Task:
Please give back only the lines below from the one containing "ideal work of separation: 5.23 J/m²" to the one containing "ideal work of separation: 0.38 J/m²", each repeated word for word, both ends included.

Records for the task:
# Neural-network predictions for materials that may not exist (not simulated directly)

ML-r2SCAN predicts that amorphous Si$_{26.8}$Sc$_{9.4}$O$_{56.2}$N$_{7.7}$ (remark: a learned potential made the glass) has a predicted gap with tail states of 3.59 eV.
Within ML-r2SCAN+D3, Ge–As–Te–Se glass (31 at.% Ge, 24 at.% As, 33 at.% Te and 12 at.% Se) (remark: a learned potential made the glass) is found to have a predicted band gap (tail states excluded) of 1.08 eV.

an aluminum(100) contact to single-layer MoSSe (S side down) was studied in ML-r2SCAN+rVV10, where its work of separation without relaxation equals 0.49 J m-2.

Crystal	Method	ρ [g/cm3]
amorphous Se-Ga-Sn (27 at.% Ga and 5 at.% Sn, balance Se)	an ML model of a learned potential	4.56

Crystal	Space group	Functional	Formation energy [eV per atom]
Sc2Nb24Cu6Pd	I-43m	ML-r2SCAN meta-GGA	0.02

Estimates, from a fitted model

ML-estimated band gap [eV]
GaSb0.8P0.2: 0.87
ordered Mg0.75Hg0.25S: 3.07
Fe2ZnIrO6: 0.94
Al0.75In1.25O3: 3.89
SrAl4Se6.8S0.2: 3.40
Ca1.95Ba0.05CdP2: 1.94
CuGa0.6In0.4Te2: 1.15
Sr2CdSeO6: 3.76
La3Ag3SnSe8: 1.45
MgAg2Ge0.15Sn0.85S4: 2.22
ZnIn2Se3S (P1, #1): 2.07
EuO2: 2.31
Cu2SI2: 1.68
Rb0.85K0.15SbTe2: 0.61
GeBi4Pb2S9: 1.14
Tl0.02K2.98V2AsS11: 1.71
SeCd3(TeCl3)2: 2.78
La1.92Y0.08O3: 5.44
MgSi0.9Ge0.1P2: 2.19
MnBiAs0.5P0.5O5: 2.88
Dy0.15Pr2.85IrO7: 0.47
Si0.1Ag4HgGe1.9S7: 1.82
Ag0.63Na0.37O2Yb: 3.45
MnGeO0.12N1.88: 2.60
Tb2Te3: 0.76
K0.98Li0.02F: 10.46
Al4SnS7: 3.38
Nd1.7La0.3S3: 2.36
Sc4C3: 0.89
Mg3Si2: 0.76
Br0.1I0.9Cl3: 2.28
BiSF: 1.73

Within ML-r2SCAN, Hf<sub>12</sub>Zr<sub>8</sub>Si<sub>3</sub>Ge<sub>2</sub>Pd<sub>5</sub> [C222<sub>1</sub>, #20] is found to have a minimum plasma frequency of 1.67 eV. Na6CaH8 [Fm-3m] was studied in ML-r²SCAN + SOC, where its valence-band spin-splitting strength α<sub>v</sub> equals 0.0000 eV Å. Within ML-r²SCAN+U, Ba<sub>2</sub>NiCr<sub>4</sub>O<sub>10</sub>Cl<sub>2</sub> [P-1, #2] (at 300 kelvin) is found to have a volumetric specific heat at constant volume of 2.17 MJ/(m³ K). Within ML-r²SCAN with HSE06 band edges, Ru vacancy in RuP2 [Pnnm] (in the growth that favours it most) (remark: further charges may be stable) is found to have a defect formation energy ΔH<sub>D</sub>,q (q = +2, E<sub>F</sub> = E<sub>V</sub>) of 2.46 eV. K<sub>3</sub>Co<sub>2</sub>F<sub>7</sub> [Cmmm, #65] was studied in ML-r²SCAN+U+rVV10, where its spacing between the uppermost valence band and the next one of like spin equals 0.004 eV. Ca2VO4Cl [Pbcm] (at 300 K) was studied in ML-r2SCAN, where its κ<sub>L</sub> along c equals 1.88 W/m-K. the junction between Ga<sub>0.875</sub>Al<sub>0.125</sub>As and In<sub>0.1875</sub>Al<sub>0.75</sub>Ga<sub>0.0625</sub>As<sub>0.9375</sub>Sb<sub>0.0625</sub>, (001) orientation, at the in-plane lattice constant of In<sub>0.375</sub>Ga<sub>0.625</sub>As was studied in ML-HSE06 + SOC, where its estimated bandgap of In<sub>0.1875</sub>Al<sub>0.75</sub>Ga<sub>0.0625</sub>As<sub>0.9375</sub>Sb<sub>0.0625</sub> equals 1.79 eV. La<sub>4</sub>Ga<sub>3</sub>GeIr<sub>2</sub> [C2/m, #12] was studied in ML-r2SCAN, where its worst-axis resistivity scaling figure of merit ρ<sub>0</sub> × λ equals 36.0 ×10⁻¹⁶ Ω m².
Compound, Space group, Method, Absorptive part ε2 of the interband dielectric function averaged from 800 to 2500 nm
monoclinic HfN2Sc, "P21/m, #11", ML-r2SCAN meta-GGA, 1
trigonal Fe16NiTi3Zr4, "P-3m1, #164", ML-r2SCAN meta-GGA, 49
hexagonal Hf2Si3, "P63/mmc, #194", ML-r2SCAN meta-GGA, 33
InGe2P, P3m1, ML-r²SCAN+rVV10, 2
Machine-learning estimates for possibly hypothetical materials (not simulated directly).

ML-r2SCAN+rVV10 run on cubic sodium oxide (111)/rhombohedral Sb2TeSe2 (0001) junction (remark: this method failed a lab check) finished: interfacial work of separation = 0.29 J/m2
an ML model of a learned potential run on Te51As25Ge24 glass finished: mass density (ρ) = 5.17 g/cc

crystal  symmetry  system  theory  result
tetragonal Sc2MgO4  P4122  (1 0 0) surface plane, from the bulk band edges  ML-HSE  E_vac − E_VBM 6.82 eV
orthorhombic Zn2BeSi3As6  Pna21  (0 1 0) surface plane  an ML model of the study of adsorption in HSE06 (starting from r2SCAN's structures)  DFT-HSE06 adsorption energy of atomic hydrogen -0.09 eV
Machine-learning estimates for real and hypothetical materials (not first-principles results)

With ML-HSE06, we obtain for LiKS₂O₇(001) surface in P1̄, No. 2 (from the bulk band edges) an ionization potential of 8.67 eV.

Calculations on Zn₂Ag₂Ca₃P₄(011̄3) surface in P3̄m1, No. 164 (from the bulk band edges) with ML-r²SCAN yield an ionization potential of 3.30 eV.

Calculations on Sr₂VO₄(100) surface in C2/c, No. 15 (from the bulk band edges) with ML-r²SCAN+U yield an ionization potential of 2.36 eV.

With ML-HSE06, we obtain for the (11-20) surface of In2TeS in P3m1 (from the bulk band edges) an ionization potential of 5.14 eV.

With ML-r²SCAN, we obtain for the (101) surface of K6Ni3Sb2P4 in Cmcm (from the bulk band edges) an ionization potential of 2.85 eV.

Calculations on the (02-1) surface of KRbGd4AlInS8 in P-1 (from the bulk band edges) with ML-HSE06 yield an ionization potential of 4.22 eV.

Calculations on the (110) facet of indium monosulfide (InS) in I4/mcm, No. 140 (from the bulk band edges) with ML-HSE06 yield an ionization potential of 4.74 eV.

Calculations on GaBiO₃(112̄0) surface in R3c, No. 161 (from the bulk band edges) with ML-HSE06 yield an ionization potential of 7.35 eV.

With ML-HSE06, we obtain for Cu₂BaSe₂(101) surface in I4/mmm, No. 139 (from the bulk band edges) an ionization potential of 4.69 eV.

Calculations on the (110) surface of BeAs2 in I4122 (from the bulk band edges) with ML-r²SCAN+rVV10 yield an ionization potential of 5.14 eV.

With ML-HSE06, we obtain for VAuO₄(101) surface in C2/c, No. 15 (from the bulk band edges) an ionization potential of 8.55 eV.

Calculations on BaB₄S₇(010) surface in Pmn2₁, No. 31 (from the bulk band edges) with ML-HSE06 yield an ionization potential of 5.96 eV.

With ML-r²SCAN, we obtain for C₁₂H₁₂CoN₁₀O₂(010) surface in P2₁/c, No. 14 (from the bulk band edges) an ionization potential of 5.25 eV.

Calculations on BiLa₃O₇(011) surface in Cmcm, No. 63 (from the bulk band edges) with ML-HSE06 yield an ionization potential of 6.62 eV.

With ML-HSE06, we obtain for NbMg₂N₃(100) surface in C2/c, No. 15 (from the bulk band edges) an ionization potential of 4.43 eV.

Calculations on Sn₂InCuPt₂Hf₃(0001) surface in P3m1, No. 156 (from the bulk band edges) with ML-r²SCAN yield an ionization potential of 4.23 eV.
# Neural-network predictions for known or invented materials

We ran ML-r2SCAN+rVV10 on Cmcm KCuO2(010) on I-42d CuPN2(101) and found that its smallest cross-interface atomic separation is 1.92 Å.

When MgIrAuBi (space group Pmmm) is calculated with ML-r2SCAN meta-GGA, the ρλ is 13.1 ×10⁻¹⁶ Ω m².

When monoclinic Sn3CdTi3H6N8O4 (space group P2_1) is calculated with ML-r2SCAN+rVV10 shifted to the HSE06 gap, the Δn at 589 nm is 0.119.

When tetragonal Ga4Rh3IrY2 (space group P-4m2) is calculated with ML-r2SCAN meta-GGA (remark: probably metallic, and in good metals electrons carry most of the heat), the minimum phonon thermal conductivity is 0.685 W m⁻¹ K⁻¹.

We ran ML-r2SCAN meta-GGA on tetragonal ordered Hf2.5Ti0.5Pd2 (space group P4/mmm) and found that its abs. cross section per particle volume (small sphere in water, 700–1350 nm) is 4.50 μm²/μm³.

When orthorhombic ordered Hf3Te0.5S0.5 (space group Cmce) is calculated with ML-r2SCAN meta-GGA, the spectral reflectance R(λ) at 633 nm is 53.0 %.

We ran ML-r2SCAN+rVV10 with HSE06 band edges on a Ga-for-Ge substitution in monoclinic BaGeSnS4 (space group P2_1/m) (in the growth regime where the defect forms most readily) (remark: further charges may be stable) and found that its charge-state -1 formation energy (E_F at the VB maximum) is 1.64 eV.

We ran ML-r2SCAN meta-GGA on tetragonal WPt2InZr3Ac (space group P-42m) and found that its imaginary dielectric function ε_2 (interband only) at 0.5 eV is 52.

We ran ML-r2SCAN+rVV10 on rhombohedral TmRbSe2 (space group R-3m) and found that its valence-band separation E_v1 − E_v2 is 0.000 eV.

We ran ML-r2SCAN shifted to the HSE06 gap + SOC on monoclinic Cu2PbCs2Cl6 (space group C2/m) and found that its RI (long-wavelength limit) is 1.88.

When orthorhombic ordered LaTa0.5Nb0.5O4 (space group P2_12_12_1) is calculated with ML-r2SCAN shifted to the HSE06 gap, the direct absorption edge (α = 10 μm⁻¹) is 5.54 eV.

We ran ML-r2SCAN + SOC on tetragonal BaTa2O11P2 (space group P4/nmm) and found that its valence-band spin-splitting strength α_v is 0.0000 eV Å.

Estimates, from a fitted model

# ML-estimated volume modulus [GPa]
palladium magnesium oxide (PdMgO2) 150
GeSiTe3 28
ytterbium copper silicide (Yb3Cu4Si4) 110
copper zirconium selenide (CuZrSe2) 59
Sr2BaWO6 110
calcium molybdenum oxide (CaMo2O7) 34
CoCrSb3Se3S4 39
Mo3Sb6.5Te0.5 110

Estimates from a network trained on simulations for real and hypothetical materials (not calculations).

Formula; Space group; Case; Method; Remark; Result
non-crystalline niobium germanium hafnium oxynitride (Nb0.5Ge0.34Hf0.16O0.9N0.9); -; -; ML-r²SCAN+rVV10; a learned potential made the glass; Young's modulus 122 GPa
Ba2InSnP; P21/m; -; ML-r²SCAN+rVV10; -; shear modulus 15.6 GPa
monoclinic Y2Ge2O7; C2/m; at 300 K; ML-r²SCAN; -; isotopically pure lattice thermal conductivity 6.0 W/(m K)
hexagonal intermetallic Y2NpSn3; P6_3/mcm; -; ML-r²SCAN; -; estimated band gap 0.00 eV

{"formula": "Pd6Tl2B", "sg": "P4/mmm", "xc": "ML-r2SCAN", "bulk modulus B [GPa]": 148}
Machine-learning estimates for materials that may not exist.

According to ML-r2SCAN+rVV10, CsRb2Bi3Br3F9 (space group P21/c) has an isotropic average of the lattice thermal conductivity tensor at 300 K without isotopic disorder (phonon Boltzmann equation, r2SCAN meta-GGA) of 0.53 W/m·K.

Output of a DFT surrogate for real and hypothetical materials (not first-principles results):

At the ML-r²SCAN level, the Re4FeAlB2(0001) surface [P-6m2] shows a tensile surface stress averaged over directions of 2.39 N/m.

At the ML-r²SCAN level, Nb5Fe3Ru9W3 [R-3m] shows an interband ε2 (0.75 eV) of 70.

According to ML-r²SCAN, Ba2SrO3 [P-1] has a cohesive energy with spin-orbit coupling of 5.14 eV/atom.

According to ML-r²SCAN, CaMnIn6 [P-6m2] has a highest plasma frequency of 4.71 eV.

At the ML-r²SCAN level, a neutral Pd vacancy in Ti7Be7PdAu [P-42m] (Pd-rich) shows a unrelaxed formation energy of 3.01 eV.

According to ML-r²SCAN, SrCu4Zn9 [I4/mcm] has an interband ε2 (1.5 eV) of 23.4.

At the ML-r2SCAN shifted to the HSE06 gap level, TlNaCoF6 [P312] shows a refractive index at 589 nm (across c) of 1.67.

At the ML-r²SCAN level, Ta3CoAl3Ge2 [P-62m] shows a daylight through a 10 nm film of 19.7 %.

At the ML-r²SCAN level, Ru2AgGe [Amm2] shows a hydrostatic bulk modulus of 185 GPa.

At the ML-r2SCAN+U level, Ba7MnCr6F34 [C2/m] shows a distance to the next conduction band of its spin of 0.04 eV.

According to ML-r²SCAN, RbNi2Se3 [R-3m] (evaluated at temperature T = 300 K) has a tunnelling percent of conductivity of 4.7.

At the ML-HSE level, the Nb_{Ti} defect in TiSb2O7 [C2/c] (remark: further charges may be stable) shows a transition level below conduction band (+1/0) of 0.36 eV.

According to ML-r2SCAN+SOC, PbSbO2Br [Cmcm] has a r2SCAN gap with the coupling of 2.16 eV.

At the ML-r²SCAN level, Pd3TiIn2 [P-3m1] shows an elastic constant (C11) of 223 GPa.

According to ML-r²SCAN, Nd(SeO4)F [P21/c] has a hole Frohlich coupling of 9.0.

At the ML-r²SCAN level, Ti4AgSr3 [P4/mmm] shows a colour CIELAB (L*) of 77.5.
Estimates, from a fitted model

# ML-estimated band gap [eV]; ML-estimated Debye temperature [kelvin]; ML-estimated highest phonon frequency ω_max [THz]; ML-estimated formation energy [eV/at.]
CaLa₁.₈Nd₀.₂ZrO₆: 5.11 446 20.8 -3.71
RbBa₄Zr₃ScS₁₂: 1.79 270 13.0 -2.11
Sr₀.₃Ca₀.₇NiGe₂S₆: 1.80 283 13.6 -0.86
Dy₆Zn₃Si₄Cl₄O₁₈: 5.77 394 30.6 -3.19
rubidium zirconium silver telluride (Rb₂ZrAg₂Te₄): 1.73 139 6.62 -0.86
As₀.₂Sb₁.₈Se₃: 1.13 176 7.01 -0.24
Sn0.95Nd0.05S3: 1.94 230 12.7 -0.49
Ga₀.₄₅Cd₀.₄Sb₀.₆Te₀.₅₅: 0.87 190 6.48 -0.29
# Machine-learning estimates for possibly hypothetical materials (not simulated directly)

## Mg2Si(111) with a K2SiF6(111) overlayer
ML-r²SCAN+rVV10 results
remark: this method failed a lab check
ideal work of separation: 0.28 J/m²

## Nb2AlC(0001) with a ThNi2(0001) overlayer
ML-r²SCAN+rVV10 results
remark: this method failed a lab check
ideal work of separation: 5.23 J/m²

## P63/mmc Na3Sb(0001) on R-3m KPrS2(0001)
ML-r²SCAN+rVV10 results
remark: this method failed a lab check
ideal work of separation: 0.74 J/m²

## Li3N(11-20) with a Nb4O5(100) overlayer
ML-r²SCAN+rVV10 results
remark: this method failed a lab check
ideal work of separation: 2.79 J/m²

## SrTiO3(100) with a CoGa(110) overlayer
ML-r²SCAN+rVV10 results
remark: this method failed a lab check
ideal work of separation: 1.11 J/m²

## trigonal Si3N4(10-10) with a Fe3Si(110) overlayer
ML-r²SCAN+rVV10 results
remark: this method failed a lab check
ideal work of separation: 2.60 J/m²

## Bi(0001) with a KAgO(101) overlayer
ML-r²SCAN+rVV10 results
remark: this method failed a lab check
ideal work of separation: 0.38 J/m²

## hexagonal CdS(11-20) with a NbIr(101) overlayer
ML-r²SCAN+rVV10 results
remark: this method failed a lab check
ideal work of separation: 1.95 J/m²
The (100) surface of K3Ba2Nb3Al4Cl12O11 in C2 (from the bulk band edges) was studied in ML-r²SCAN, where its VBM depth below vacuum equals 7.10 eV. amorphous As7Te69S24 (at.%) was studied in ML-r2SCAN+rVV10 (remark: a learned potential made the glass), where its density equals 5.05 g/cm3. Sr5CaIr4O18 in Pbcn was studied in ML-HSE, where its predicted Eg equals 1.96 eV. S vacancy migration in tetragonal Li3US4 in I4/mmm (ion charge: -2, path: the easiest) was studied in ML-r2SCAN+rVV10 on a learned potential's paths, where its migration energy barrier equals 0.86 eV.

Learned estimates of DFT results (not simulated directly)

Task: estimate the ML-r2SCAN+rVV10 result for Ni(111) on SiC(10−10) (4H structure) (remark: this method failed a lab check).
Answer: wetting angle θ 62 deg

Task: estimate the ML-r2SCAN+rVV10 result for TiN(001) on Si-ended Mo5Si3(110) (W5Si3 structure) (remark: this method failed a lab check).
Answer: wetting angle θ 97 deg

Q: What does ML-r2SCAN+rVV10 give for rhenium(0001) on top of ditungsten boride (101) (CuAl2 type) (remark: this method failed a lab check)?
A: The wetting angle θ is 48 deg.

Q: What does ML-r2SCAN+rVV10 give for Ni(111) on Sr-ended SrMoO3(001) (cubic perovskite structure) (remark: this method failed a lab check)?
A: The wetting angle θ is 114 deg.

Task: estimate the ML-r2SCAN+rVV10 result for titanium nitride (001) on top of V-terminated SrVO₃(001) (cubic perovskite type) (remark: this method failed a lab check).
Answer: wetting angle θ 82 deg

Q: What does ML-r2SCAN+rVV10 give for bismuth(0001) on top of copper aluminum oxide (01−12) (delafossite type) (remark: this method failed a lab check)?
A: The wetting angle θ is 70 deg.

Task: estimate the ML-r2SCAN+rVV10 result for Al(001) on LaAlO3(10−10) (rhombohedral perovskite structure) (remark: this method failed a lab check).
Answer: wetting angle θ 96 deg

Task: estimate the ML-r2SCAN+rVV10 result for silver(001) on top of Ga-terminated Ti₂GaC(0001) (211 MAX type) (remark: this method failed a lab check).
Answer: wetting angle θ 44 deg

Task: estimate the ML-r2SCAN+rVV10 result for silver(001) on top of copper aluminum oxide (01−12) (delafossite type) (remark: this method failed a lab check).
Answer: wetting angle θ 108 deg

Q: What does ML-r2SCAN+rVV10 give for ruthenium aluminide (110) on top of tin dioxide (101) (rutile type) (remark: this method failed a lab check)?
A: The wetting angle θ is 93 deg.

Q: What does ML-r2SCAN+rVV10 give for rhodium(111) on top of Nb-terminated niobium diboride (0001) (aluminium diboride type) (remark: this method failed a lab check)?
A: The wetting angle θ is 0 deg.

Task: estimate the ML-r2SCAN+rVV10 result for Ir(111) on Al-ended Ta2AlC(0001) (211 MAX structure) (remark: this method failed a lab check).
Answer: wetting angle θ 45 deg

Solution to this exercise:
ideal work of separation: 5.23 J/m²

## P63/mmc Na3Sb(0001) on R-3m KPrS2(0001)
ML-r²SCAN+rVV10 results
remark: this method failed a lab check
ideal work of separation: 0.74 J/m²

## Li3N(11-20) with a Nb4O5(100) overlayer
ML-r²SCAN+rVV10 results
remark: this method failed a lab check
ideal work of separation: 2.79 J/m²

## SrTiO3(100) with a CoGa(110) overlayer
ML-r²SCAN+rVV10 results
remark: this method failed a lab check
ideal work of separation: 1.11 J/m²

## trigonal Si3N4(10-10) with a Fe3Si(110) overlayer
ML-r²SCAN+rVV10 results
remark: this method failed a lab check
ideal work of separation: 2.60 J/m²

## Bi(0001) with a KAgO(101) overlayer
ML-r²SCAN+rVV10 results
remark: this method failed a lab check
ideal work of separation: 0.38 J/m²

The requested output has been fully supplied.